## Your assignment
Your answer is the listing, printed exactly as given.

## Information provided
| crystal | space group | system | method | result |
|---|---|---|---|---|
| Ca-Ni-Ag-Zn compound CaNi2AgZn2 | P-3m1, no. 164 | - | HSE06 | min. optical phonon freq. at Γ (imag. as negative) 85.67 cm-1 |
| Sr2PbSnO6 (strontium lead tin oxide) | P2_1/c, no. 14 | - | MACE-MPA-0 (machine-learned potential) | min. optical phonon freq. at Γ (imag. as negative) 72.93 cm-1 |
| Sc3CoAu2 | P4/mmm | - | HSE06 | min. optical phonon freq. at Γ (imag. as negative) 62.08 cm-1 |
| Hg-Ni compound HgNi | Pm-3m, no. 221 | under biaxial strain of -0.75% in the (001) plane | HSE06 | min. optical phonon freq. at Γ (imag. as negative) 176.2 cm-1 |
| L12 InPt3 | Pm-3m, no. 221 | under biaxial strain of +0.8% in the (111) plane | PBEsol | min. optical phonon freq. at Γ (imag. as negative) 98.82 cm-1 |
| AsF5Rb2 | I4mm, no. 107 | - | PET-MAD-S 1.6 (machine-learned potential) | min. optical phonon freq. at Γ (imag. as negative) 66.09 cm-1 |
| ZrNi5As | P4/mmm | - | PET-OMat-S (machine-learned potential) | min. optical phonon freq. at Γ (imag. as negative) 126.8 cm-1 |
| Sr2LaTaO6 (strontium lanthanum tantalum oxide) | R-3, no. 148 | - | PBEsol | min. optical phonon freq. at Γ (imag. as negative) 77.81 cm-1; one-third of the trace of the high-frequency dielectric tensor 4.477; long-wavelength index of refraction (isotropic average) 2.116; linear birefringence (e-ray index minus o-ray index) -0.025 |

## Your response
| crystal | space group | system | method | result |
|---|---|---|---|---|
| Ca-Ni-Ag-Zn compound CaNi2AgZn2 | P-3m1, no. 164 | - | HSE06 | min. optical phonon freq. at Γ (imag. as negative) 85.67 cm-1 |
| Sr2PbSnO6 (strontium lead tin oxide) | P2_1/c, no. 14 | - | MACE-MPA-0 (machine-learned potential) | min. optical phonon freq. at Γ (imag. as negative) 72.93 cm-1 |
| Sc3CoAu2 | P4/mmm | - | HSE06 | min. optical phonon freq. at Γ (imag. as negative) 62.08 cm-1 |
| Hg-Ni compound HgNi | Pm-3m, no. 221 | under biaxial strain of -0.75% in the (001) plane | HSE06 | min. optical phonon freq. at Γ (imag. as negative) 176.2 cm-1 |
| L12 InPt3 | Pm-3m, no. 221 | under biaxial strain of +0.8% in the (111) plane | PBEsol | min. optical phonon freq. at Γ (imag. as negative) 98.82 cm-1 |
| AsF5Rb2 | I4mm, no. 107 | - | PET-MAD-S 1.6 (machine-learned potential) | min. optical phonon freq. at Γ (imag. as negative) 66.09 cm-1 |
| ZrNi5As | P4/mmm | - | PET-OMat-S (machine-learned potential) | min. optical phonon freq. at Γ (imag. as negative) 126.8 cm-1 |
| Sr2LaTaO6 (strontium lanthanum tantalum oxide) | R-3, no. 148 | - | PBEsol | min. optical phonon freq. at Γ (imag. as negative) 77.81 cm-1; one-third of the trace of the high-frequency dielectric tensor 4.477; long-wavelength index of refraction (isotropic average) 2.116; linear birefringence (e-ray index minus o-ray index) -0.025 |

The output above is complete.